EXERCISE DESCRIPTION - Repeat precisely the span of lines below that opens with the line containing "SBH -0.07 eV" and closes with the line containing "dielectric constant 8.0", both included.

EXTRACTED MATERIAL -

=====

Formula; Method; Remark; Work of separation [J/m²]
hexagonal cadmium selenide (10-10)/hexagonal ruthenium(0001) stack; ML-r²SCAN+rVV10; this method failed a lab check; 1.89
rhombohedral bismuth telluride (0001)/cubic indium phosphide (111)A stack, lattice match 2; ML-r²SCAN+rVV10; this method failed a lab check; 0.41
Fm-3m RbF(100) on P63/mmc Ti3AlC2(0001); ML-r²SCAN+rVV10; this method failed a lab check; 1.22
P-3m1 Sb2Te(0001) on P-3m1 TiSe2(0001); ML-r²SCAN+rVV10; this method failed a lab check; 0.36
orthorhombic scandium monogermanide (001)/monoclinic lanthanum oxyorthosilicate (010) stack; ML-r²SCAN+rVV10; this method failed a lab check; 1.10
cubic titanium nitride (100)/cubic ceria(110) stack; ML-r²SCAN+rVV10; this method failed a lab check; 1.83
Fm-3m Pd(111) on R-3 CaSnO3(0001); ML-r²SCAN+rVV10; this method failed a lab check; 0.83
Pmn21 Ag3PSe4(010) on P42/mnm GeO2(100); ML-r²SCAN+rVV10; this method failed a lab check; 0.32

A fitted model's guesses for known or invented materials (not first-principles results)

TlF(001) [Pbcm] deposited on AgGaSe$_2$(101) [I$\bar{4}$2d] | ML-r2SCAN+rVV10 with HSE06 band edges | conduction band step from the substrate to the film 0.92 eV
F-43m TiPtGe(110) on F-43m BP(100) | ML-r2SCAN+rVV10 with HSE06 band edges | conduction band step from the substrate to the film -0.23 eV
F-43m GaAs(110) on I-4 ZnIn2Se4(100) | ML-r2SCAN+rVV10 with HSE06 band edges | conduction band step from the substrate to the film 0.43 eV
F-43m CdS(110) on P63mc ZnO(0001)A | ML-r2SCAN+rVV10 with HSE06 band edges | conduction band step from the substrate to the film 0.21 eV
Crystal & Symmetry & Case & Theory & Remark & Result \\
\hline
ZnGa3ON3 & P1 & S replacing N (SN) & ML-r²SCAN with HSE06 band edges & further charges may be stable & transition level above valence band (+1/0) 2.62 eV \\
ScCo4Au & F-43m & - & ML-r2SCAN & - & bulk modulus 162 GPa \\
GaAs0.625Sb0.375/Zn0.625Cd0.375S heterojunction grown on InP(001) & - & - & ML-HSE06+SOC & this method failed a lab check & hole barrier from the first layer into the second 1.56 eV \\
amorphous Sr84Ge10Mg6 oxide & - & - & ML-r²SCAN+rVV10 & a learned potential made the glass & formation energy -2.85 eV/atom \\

=====

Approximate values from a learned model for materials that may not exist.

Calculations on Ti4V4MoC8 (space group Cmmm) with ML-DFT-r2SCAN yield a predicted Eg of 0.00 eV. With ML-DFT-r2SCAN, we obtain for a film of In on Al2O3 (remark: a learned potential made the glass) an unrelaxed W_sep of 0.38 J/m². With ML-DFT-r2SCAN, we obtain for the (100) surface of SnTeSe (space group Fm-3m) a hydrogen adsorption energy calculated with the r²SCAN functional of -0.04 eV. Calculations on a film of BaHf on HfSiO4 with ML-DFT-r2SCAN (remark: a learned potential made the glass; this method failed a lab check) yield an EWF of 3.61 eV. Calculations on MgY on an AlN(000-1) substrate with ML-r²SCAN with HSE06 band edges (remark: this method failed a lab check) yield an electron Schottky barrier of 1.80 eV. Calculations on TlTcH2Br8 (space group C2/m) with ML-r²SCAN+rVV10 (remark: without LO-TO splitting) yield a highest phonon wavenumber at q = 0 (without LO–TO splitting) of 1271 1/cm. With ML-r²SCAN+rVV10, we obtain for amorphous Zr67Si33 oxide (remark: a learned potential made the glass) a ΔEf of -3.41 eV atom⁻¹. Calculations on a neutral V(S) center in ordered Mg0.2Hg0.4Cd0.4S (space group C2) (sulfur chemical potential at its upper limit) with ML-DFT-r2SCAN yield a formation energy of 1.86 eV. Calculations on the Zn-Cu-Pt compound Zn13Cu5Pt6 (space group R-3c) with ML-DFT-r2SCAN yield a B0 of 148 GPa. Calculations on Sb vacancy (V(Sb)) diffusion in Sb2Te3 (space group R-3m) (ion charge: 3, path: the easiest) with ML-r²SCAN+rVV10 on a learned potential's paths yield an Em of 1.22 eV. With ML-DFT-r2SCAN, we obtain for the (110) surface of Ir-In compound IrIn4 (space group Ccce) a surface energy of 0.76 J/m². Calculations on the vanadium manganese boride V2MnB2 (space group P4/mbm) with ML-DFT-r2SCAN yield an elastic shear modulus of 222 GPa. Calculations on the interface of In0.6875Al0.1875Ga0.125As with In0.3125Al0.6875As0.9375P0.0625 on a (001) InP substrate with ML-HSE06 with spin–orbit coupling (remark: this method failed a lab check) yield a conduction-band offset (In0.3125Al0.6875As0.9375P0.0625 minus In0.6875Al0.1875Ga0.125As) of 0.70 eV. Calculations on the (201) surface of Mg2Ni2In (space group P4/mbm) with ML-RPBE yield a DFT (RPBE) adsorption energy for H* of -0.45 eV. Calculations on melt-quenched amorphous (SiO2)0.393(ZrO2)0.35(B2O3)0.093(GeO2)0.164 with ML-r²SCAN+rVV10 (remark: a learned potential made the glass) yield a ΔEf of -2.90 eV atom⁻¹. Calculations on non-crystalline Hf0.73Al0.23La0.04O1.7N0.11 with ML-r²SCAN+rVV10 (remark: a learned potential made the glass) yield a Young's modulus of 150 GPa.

=====

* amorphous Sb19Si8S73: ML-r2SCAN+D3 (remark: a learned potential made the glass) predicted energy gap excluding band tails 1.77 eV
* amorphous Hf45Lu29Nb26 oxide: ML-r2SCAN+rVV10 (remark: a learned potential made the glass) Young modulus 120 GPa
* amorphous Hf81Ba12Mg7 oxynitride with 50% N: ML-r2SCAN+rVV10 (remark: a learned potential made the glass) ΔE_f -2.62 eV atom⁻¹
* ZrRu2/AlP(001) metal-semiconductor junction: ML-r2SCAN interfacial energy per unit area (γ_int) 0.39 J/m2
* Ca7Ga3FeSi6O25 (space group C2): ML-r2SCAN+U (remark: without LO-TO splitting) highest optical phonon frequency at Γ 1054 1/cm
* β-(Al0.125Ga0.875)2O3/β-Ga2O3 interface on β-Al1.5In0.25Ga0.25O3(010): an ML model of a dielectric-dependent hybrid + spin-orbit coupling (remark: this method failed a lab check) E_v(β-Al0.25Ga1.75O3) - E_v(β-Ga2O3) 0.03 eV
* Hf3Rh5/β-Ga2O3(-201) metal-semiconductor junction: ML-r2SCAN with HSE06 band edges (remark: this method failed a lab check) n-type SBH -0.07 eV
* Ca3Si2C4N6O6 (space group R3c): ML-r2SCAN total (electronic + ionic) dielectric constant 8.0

=====

TASK RESULT -
* Hf3Rh5/β-Ga2O3(-201) metal-semiconductor junction: ML-r2SCAN with HSE06 band edges (remark: this method failed a lab check) n-type SBH -0.07 eV
* Ca3Si2C4N6O6 (space group R3c): ML-r2SCAN total (electronic + ionic) dielectric constant 8.0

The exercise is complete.